## YOUR INSTRUCTIONS
In the entries below, every line that contains "applied" must be located and copied.

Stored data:

We ran PBEsol on orthorhombic Mo1 Si4 W1 (#67) (biaxially strained by -1% in the (010) plane) and found that its DOS within ~0.4 eV of E_F is 0.122 states/eV per atom, its strain energy is 4.403 meV per atom and its mean biaxial stress (tension positive) is -5.302 GPa.

When monoclinic Hf1 N6 Ti5 (#12) (+1.6% (010) biaxial strain, out-of-plane dimension fixed) is calculated with LDA, the DOS within ~0.4 eV of E_F is 0.414 states/eV per atom, the strain energy is 10.52 meV per atom and the mean biaxial stress (tension positive) is 10.96 GPa.

We ran r²SCAN on orthorhombic Hf3 N7 Zr4 (#71) and found that its DOS within ~0.4 eV of E_F is 0.302 states/eV per atom.

When Zr3TiPt4Si4 (Pm) (+1% biaxial strain in the (001) plane) is calculated with r²SCAN (remark: doubtful: the average over energy may be far from the value at the Fermi level itself, and can even change the other way), the DOS within ~0.4 eV of E_F is 0.299 states/eV per atom.

We ran LDA on HfTi2VO8 (P2) (+2% uniaxial strain along [010]) (remark: doubtful) and found that its DOS within ~0.4 eV of E_F is 0.278 states/eV per atom and its spin polarization near E_F is 79.52 %.

When trigonal Al2 C4 Nb3 Ti3 (#164) (biaxially strained by -1.5% in the (10-10) plane) is calculated with RPBE, the DOS within ~0.4 eV of E_F is 0.315 states/eV per atom.

We ran LDA on 1T'-MoTe2 (biaxially strained by -2.4% in the (001) plane) and found that its DOS within ~0.4 eV of E_F is 0.359 states/eV per atom, its strain energy is 10.74 meV per atom and its mean biaxial stress (tension positive) is -3.195 GPa.

When hexagonal Al3 Nd1 Ni1 Pd1 (#194) (biaxially strained by -0.5% in the (0001) plane) is calculated with PBEsol (remark: doubtful), the DOS within ~0.4 eV of E_F is 1.411 states/eV per atom, the spin polarization near E_F is 59.16 % and the strain energy is -0.184 meV per atom.

We ran PBEsol on tetragonal Fe3 Mn1 Si4 Y4 (#115) (at the lattice parameters of La4MnFe3Si4) and found that its DOS within ~0.4 eV of E_F is 0.961 states/eV per atom, its spin polarization near E_F is -17.98 % and its highest spin moment of any atom is 2.160 Bohr magnetons.

We ran optB88-vdW on rhombohedral C2 Ge5 Si5 Sn2 (#160) (+2% strain applied along the [0001] axis) and found that its DOS within ~0.4 eV of E_F is 0.112 states/eV per atom.

We ran PBEsol on SnZnTe2 (I4/mcm) and found that its DOS within ~0.4 eV of E_F is 0.466 states/eV per atom.

We ran r²SCAN on TiMoN2 (C2/m) and found that its DOS within ~0.4 eV of E_F is 0.363 states/eV per atom.

We ran PBE on monoclinic Ni1 Pd4 Pt3 Si8 (#6) (under 9 GPa) and found that its DOS within ~0.4 eV of E_F is 0.247 states/eV per atom.

We ran BLYP on tetragonal Co1 Ni2 Ru1 Si8 (#123) and found that its DOS within ~0.4 eV of E_F is 0.322 states/eV per atom.

We ran PBE+D3(BJ) on hexagonal Mo3 S8 Ta1 (#187) (biaxially strained by -1.5% in the (0001) plane) and found that its DOS within ~0.4 eV of E_F is 0.174 states/eV per atom, its strain energy is 7.397 meV per atom and its mean biaxial stress (tension positive) is -4.457 GPa.

When trigonal Hg1 Ni2 Sn1 (#164) is calculated with PBEsol, the DOS within ~0.4 eV of E_F is 0.631 states/eV per atom and the E − E(P-6m2 ordering) is 18.67 meV per atom.

When monoclinic C2 Nb1 Si1 (#6) is calculated with PBE, the DOS within ~0.4 eV of E_F is 0.395 states/eV per atom.

We ran PBEsol on trigonal Ga6 N1 P3 Sb2 (#156) (at the lattice parameters of In6NP3Sb2) and found that its DOS within ~0.4 eV of E_F is 0.145 states/eV per atom.

When tetragonal Cl1 In4 La3 (#140) (biaxially strained by -1.5% in the (100) plane) is calculated with PBEsol, the DOS within ~0.4 eV of E_F is 0.435 states/eV per atom, the strain energy is 5.460 meV per atom and the mean biaxial stress (tension positive) is -2.162 GPa.

When beta-Ag2Te (biaxially strained by +1.6% in the (010) plane) is calculated with PBEsol (remark: doubtful), the DOS within ~0.4 eV of E_F is 0.097 states/eV per atom.

When orthorhombic Mo3 Nb1 Se8 (#25) (+3% strain applied along the [001] axis) is calculated with PW91 (remark: doubtful), the DOS within ~0.4 eV of E_F is 0.268 states/eV per atom.

When tetragonal Al4 Cu15 (#123) (biaxially strained by +4.5% in the (001) plane) is calculated with LDA, the DOS within ~0.4 eV of E_F is 0.302 states/eV per atom and the mean biaxial stress (tension positive) is 2.124 GPa.

When orthorhombic Al3 Rh1 Ru2 (#47) is calculated with PBE (remark: doubtful), the DOS within ~0.4 eV of E_F is 0.544 states/eV per atom.

When MnFe2Pd4Pt5 (Pmm2) (on the lattice of MnFe2Pd4Ni5) is calculated with LDA, the DOS within ~0.4 eV of E_F is 0.944 states/eV per atom, the spin polarization near E_F is -18.33 % and the highest spin moment of any atom is 3.546 Bohr magnetons.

## COMPLETED EXERCISE
We ran optB88-vdW on rhombohedral C2 Ge5 Si5 Sn2 (#160) (+2% strain applied along the [0001] axis) and found that its DOS within ~0.4 eV of E_F is 0.112 states/eV per atom.
When orthorhombic Mo3 Nb1 Se8 (#25) (+3% strain applied along the [001] axis) is calculated with PW91 (remark: doubtful), the DOS within ~0.4 eV of E_F is 0.268 states/eV per atom.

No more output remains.